• _Directions_: From the entries that follow, copy exactly the lines beginning at the line holding "of whole H2O" and continuing through the line holding "atomic moment 0.64".

• _Data for review_:
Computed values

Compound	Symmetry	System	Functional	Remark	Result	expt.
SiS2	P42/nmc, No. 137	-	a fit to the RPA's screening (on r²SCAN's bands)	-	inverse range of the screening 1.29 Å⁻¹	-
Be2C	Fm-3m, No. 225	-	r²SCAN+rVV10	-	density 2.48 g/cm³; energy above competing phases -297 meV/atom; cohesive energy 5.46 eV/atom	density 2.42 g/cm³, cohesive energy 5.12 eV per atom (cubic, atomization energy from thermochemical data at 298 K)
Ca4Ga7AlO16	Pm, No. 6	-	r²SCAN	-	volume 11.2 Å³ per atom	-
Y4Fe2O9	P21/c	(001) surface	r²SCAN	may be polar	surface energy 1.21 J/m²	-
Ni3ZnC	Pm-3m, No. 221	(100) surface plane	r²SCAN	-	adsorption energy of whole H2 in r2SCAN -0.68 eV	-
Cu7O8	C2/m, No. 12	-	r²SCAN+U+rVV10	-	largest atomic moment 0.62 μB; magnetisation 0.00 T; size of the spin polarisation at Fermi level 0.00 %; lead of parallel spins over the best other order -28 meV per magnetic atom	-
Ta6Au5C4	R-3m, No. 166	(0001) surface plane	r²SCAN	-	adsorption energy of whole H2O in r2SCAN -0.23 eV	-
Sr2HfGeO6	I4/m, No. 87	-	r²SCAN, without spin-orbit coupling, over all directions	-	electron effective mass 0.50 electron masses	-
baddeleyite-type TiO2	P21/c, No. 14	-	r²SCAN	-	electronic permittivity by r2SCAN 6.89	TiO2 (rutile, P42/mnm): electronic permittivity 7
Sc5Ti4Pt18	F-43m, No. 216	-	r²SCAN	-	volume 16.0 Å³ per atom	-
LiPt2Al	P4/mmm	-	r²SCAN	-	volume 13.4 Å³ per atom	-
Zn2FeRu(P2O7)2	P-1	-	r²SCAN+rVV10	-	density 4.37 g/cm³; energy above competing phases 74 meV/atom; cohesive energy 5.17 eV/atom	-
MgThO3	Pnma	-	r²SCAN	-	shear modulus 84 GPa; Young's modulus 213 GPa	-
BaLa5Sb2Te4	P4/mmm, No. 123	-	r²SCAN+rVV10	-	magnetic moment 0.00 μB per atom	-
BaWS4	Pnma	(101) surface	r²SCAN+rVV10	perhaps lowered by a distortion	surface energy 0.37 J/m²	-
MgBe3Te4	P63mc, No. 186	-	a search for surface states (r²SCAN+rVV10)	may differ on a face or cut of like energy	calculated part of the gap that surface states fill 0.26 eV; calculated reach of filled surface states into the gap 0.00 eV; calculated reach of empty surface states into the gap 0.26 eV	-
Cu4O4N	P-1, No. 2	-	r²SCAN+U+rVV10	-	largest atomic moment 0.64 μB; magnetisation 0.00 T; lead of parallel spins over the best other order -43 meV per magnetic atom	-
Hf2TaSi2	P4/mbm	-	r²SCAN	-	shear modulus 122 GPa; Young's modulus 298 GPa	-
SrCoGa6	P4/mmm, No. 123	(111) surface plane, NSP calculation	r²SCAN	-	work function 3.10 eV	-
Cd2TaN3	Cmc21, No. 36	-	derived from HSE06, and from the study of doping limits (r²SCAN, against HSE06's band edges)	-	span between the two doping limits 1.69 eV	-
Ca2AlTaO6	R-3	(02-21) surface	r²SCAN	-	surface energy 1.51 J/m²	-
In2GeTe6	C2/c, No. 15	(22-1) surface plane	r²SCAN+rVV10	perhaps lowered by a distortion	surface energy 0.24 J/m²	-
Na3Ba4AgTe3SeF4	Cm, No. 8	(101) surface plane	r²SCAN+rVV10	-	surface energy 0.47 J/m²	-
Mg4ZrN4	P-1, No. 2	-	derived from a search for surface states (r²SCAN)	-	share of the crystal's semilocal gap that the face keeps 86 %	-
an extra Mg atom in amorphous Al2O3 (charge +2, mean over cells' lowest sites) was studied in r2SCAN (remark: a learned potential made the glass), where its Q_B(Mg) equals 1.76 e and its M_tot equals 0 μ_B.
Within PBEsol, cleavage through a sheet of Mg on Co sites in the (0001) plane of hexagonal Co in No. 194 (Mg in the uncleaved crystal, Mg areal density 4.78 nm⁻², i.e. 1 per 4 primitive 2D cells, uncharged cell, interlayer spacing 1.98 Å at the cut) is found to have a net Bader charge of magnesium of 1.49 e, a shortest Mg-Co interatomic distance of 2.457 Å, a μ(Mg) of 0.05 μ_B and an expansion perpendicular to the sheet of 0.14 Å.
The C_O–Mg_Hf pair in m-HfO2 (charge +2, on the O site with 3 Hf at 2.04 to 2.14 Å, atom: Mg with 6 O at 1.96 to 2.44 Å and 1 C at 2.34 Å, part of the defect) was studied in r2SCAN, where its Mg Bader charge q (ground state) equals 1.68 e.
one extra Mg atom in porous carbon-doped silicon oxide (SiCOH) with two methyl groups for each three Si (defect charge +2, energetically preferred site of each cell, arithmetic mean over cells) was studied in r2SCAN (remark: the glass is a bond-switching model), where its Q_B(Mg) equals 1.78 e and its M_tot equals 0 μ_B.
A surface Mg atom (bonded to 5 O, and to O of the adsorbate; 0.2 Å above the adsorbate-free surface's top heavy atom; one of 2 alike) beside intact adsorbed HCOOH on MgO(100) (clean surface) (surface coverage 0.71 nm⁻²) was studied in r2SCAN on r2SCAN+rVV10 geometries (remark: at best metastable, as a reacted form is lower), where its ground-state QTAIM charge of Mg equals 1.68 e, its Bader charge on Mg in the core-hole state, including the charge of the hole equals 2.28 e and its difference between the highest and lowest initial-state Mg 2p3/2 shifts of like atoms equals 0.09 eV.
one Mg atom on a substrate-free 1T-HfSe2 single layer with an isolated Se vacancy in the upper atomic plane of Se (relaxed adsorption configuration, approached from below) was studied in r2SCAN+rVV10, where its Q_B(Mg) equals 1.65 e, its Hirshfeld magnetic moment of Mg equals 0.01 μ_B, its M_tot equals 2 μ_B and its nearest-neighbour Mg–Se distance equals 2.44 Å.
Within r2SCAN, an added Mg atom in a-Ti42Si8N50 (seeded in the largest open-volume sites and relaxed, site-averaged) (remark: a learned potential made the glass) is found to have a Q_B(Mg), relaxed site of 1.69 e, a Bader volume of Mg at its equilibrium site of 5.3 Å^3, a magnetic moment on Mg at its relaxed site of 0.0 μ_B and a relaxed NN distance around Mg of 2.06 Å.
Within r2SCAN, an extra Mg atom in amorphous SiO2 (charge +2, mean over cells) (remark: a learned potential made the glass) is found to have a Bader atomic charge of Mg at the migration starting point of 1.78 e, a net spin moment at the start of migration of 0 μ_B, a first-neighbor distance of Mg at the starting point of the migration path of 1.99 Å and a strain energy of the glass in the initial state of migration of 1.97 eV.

• _Exercise response_:
Ta6Au5C4	R-3m, No. 166	(0001) surface plane	r²SCAN	-	adsorption energy of whole H2O in r2SCAN -0.23 eV	-
Sr2HfGeO6	I4/m, No. 87	-	r²SCAN, without spin-orbit coupling, over all directions	-	electron effective mass 0.50 electron masses	-
baddeleyite-type TiO2	P21/c, No. 14	-	r²SCAN	-	electronic permittivity by r2SCAN 6.89	TiO2 (rutile, P42/mnm): electronic permittivity 7
Sc5Ti4Pt18	F-43m, No. 216	-	r²SCAN	-	volume 16.0 Å³ per atom	-
LiPt2Al	P4/mmm	-	r²SCAN	-	volume 13.4 Å³ per atom	-
Zn2FeRu(P2O7)2	P-1	-	r²SCAN+rVV10	-	density 4.37 g/cm³; energy above competing phases 74 meV/atom; cohesive energy 5.17 eV/atom	-
MgThO3	Pnma	-	r²SCAN	-	shear modulus 84 GPa; Young's modulus 213 GPa	-
BaLa5Sb2Te4	P4/mmm, No. 123	-	r²SCAN+rVV10	-	magnetic moment 0.00 μB per atom	-
BaWS4	Pnma	(101) surface	r²SCAN+rVV10	perhaps lowered by a distortion	surface energy 0.37 J/m²	-
MgBe3Te4	P63mc, No. 186	-	a search for surface states (r²SCAN+rVV10)	may differ on a face or cut of like energy	calculated part of the gap that surface states fill 0.26 eV; calculated reach of filled surface states into the gap 0.00 eV; calculated reach of empty surface states into the gap 0.26 eV	-
Cu4O4N	P-1, No. 2	-	r²SCAN+U+rVV10	-	largest atomic moment 0.64 μB; magnetisation 0.00 T; lead of parallel spins over the best other order -43 meV per magnetic atom	-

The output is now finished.